Instructions for the task -> Two lines in the listing below mark the span: one contains "amorphous InGaZnO4 (a-InGaZnO4), O" and one contains "initially bare Ru(0001), after". Reproduce both of them and everything between, exactly.

Records provided START

HSE06 gives the hydrogen-hydrogen pair (H(i)–H(i)) in quartz (SiO2) (P3221) (net magnetization 1 μB (q = -1), 0 μB (q = -2)) (remark: one charge is never the lowest (negative U); the pair isn't bound at some charges) a trap level E_t − E_v (-/2-) of 5.75 eV and a trap depth E_c − E_t (-/2-) of 2.07 eV.
r²SCAN predicts that an O atom (bonded to 3 In; to 4 In without the defect; 3.07 Å from the defect) at an O vacancy holding one H (charge -1; as H on metal; the missing O was bonded to 3 In; nearest metals In at 2.1 Å, In at 2.4 Å, In at 2.5 Å, In at 3.2 Å and In at 3.6 Å) in amorphous In2O3 (remark: such values missed their lab check; a learned potential made the glass; it may ionize in a larger cell; metals trap two of the electrons, and in HSE06 such forms are almost never as stable as charge +1; includes a lasting rearrangement of the glass) has a nuclear quadrupole coupling constant C_Q of ¹⁷O of 5.50 MHz and an electric-field-gradient (EFG) asymmetry η of 0.83.
r²SCAN predicts that a Zn atom (bonded to 4 O; 3.51 Å from the defect) at interstitial H (charge -1; as H on metal; nearest metals Ga at 1.6 Å, Zn at 2.3 Å, Zn at 2.5 Å, In at 3.1 Å and Ga at 3.1 Å) in amorphous InGaZnO4 (cooled at 270 K/ps) (remark: such values missed their lab check; a learned potential made the glass; usually not the lowest form at this charge) has a QCC C_Q for Zn-67 of 19.1 MHz and an electric-field-gradient (EFG) asymmetry η of 0.38.
r²SCAN-D4//ωB97X-D3(BJ) predicts that the dipolar dissociation (DD) channel e⁻ + HCOOH → [OH]⁻ + [HCO]⁺ + e⁻ (gas phase) (parent molecule: formic acid) (remark: not checked against measurements) has a thermochemical threshold E_th(0 K) of 11.37 eV.
First-principles data

amorphous InGaO_x (In/Ga = 2/1), O atom (bonded to 2 In and 1 Ga; 3.33 Å from the defect) (the higher in coupling of 2 such) at an O vacancy holding two H (charge +2; as one H on metal and a hydroxyl; the missing O was bonded to 3 In and 1 Ga; nearest metals In at 2.1 Å, Ga at 2.1 Å, In at 2.4 Å, In at 2.6 Å and In at 3.3 Å) by LAK on r2SCAN geometries (remark: such values missed their lab check; a learned potential made the glass) -> ¹⁷O C_Q 5.04 MHz
interstitial H near the interface of SiO2 with the polar 4H-SiC faces, (0001) and (000-1), 4.7 Å into the 4H-SiC from interface 2, the C face, (000-1), of 4H-SiC against SiO2, bonded to 1 C + 1 Si at charge +1, bonded to 3 Si at charge -1 by HSE06 (remark: one site in one model; a metastable level; this method missed its lab check) -> Franck–Condon level for 0 → -1 above the valence band top of 4H-SiC 1.98 eV, E_rel (q: 0 → -1, after the vertical transition) 0.75 eV, Franck–Condon level for -1 → 0 above the valence band top of 4H-SiC 0.60 eV, E_rel (q: -1 → 0, after the vertical transition) 0.63 eV, mass-weighted displacement ΔQ between charge states 0 and -1 1.1 amu^½ Å
amorphous InGaZnO4 (a-InGaZnO4), O atom (bonded to 1 In, 1 Ga and 2 Zn; 3.19 Å from the defect) at interstitial H (charge -1; as a hydroxyl; nearest metals In at 2.5 Å, Ga at 2.6 Å, Ga at 2.7 Å, In at 2.8 Å and Ga at 2.9 Å) by LAK on r2SCAN geometries (remark: such values missed their lab check; a learned potential made the glass; metals trap two of the electrons, and in HSE06 such forms are almost never as stable as charge +1; the sign means little, as η is near 1) -> ¹⁷O C_Q 3.57 MHz
AlN [P63mc, hexagonal], Al PKA, wurtzite structure, bonded to 4 N, 192-atom cell at 0 K, kicked along [-0.7 1 -0.3 0.12], 50° from pointing at a bonded neighbour, on a line that passes 0.8 Å from the Al atom 3.0 Å ahead, one trajectory after a recoil of 39.1 eV by r2SCAN (remark: not checked against measurements) -> stored energy of the relaxed damage 11.65 eV
initially bare Ru(0001), after adsorbing 7.9 Cl per nm², reaction 1/2 Cl2(g) → Cl(surface), 0.76 nm² cell by r2SCAN+rVV10 (remark: this method missed its lab check) -> mean reaction energy between zero coverage and this coverage -2.48 eV, average ΔE of reaction over the coverage range from 5.3 per nm² to the present coverage -1.74 eV
orthorhombic Ta3N5, point defect In(Ta), 8f site, 6-fold N coordination, ⟨d⟩ = 2.09 Å by HSE06 (remark: this charge state isn't settled) -> nearest-neighbor In-N distance (charge state +4) 2.03 Å, In off-site displacement, q = +4 0.24 Å, nearest-neighbor In-N distance (charge state -2) 2.08 Å, In off-site displacement, q = -2 0.10 Å
SiH(CH3)2* dissociation to Si(CH3)2* + H* at the (110) surface of tungsten by r2SCAN+rVV10//rev-vdW-DF2 (remark: the same calculation in rev-vdW-DF2 missed its lab check) -> activation energy (Ea) relative to the adsorbed reactant state 0.13 eV
the aqueous cleavage of the Y-O bond of YCl2(H2O)-OY(OH)2(H2O) (a cluster model of Y2O3) by OH⁻, 3 further explicit waters, etchant at 1 mol/L, hydrolysis by r2SCAN-D4/SMD//B3LYP-D4 (remark: this method missed its lab check; rough, as its top isn't a saddle; the metal has fewer neighbors than in many solids, so may react far more easily than its film; the metal may hold too few waters; ωB97M-V's barriers on metals are below measured ones; forms with a further bridge, which can be much lower, were left out) -> largest free energy barrier at 25 °C measured from the reactants or any preceding minimum 47.8 kJ/mol, base-10 logarithm of the per-bond Eyring rate in s⁻¹ at 25 °C and an etchant concentration of 1 mol L⁻¹ 4.4
cleavage of chlorine from surface-bound SiCl3, with SiCl2 and Cl both staying adsorbed, on NiSi2(111) terminated by silicon by optB88-vdW//rev-vdW-DF2 (remark: not checked against measurements) -> reaction energy relative to isolated adsorbed species, without coadsorbate interactions 0.09 eV
Pt [Fm-3m], free-standing 2.94 nm thick (111) film, 13 atomic layers, 300 K, current along [10-1], by projection on atomic spheres by PBEsol -> relative contribution of atomic layer 7 from the top to the ballistic conductance 7.7 %
one Sn atom on free-standing monolayer 1H-MoS2 with Nb in place of one Mo by HSE06+rVV10 on r2SCAN+rVV10 geometries (remark: not checked against measurements) -> Eb for penetration through the sheet, from the landing site 6.26 eV
the aqueous conversion of [Sn(NH2OH)(H2O)5]²⁺ (distorted pentagonal pyramidal, singlet, ligand bound by 1 O on N, protonated at amine N) to [Sn(NH2OH)(H2O)4]²⁺ (square pyramidal, singlet, ligand bound by 1 O on N, protonated at amine N), balanced by liquid water; ligand, in any protonation state: hydroxylamine by PBE0-D3(BJ)/SMD//B3LYP-D4 with no outer waters (remark: not checked against measurements) -> ΔG°(25 °C) -7.5 kJ/mol
a-Si2N2O (NH2: 1.7 nm⁻², OH: 3.4 nm⁻², NH: 3.4 nm⁻²), reaction O-[C3H9Si]* + MoCl5 → O-MoCl4* + [C3H9Si]Cl at a full inhibitor layer of (dimethylamino)trimethylsilane (bound by SiMe3(NMe2) + H* → SiC3H9* + C2H7N; 2.5 per nm²), 1.18 nm² periodic slab model by optB88-vdW//r2SCAN+rVV10 (remark: not checked against measurements; from a constrained structure, not a true saddle; its edge-sharing tetrahedra may be unusually reactive; one patch of a glass that a learned potential made; the slab has a lower form) -> transition-state energy relative to the separated reactants 1.27 eV, surface reaction barrier starting from the adsorbed state 2.02 eV
gas-phase dissociative ionization e⁻ + Mo(NtBu)2(OH)2 → Mo(NtBu)2(OH) + OH⁺ + 2 e⁻ by ωB97M-V//ωB97X-D3(BJ) (remark: not checked against measurements) -> 0 K thermochemical limit for the reaction 17.27 eV
crystalline InGaZnO4 (R3m) at a substitutional Nb doping level of 3.1×10²¹/cm³ (Ga-site fraction 25%), layered Ga/Zn ordering, periodically repeated neutral impurities of Cs symmetry, r2SCAN lattice of the pure host crystal, spin-orbit coupling not included by r2SCAN (remark: the same calculation in HSE06 missed its lab check; another form is close in energy, and other methods may prefer it; the band is ill-defined, so it's taken as rigid; dopant states pin the Fermi level, so the carrier count is an estimate) -> EF − E_VBM 3.726 eV, increase in the optical gap ΔEg,opt 1.982 eV
dissociative ionization of gas-phase CFCl2Br by electron impact to give CFClBr⁺ + Cl + 2e⁻ by r2SCAN-D4//ωB97X-D3(BJ) -> 0 K thermochemical limit for the reaction 11.15 eV
AlNb3 [Pm-3n, cubic], vacancy-mediated Nb self-diffusion jump, d = 2.59 Å, Δ(x, y, z) = (0.5, 0, 0) in fractional coordinates by r2SCAN + a wind-force scattering model (remark: this method missed its lab check; the lattice has imaginary phonons in one or more functionals; the calculated sign isn't robust; its sign is often wrong in transition metals) -> K (= Z*w·ρ, j ∥ jump direction, negative along the electron flow) -37 μΩ-cm
amorphous indium gallium zinc oxide with an atomic ratio of In:Ga:Zn = 1:3:2, Zn atom (bonded to 4 O; 3.98 Å from the defect) at interstitial H (charge -1; as H on metal; nearest metals Ga at 1.5 Å, Zn at 2.6 Å, Ga at 3.0 Å, Ga at 3.0 Å and Ga at 3.1 Å) by r2SCAN (remark: such values missed their lab check; a learned potential made the glass; usually not the lowest form at this charge) -> C_Q(⁶⁷Zn) 10.9 MHz, quadrupole asymmetry parameter η 0.53
amorphous SiO2 with 1.4 free OH per nm², etch step (*O)3SiF + HCl(g) → (*O)2SiClF + *OH (HCl breaking the Si-O back bond), at the Si that starts bonded to F at 1.58, O at 1.62, O at 1.64 and O at 1.66 Å, whose 1.66 Å bond breaks, 1.45 nm² cell by RPBE//r2SCAN+rVV10 (remark: r2SCAN+rVV10 missed its lab check on barriers; one patch of a glass that a learned potential made; one site of one small amorphous model; the surface is metastable, as it has a lower form) -> E_act (adsorbed reactants → TS) 1.29 eV, transition-state energy relative to the separated reactants 1.30 eV, backward activation energy Ea,b 1.68 eV
H-terminated Si(100)-(2×1) (one H per dimer atom), C atom (in C10H14IrO4; bonded to H and 2 C; one of 2 alike) of the adsorbed product of the step Si-H* + Ir(acac)3 → Si-Ir(acac)2* + Hacac, adsorption density 0.85 nm⁻² by HSE06 ΔSCF on r2SCAN+rVV10 geometries (remark: its lab check passed, but had no case like this; the product may have lower forms) -> C 1s core-electron binding energy (CEBE) from the adsorbate-free substrate's vacuum level on a scale anchored to one measured line 289.13 eV
bare Ir(111), Cl atom (in Cl2Si; bonded to Si) of reacted Si2Cl6 (split into Cl2Si (on Ir), Cl3Si (on Ir) and Cl (on Ir)), coverage 0.98 per nm² by r2SCAN on r2SCAN+rVV10 geometries (remark: other products may be lower) -> Cl Bader charge (ground state) -0.73 e, Cl Bader charge (core-hole state, incl. hole charge) -0.05 e, increase in the adsorbate's Bader electron population with the core hole (an overestimate of the charge transfer) 0.95
gaseous SiCl2(NiPr2)⁻, singlet, anion of: dichloro(diisopropylamido)silicon by ωB97X-D3(BJ) -> zero-point vibrational energy 5.408 eV
hexagonal wurtzite Al0.67Sc0.33N(0001) slab between the N-terminated (111) surfaces of two NbN electrodes shorted together, 8-cation-plane alloy slab with ordered zigzag chains of the minor cation, NbN in the NaCl structure epitaxially strained to the slab, atomically abrupt contacts, no domain walls by RPBE on r2SCAN+rVV10 geometries (remark: not checked against measurements; the electrode is strained by up to 5.0%; an electrode reconstructed) -> electric field across the film thickness (negative when opposing the polarisation) -0.7 MV/cm
gaseous SnMe2(SiH3)⁻, singlet, anion of: dimethyl(silyl)tin by ωB97X-D3(BJ) -> zero-point vibrational energy 2.562 eV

Records provided END

Answer space ->
amorphous InGaZnO4 (a-InGaZnO4), O atom (bonded to 1 In, 1 Ga and 2 Zn; 3.19 Å from the defect) at interstitial H (charge -1; as a hydroxyl; nearest metals In at 2.5 Å, Ga at 2.6 Å, Ga at 2.7 Å, In at 2.8 Å and Ga at 2.9 Å) by LAK on r2SCAN geometries (remark: such values missed their lab check; a learned potential made the glass; metals trap two of the electrons, and in HSE06 such forms are almost never as stable as charge +1; the sign means little, as η is near 1) -> ¹⁷O C_Q 3.57 MHz
AlN [P63mc, hexagonal], Al PKA, wurtzite structure, bonded to 4 N, 192-atom cell at 0 K, kicked along [-0.7 1 -0.3 0.12], 50° from pointing at a bonded neighbour, on a line that passes 0.8 Å from the Al atom 3.0 Å ahead, one trajectory after a recoil of 39.1 eV by r2SCAN (remark: not checked against measurements) -> stored energy of the relaxed damage 11.65 eV
initially bare Ru(0001), after adsorbing 7.9 Cl per nm², reaction 1/2 Cl2(g) → Cl(surface), 0.76 nm² cell by r2SCAN+rVV10 (remark: this method missed its lab check) -> mean reaction energy between zero coverage and this coverage -2.48 eV, average ΔE of reaction over the coverage range from 5.3 per nm² to the present coverage -1.74 eV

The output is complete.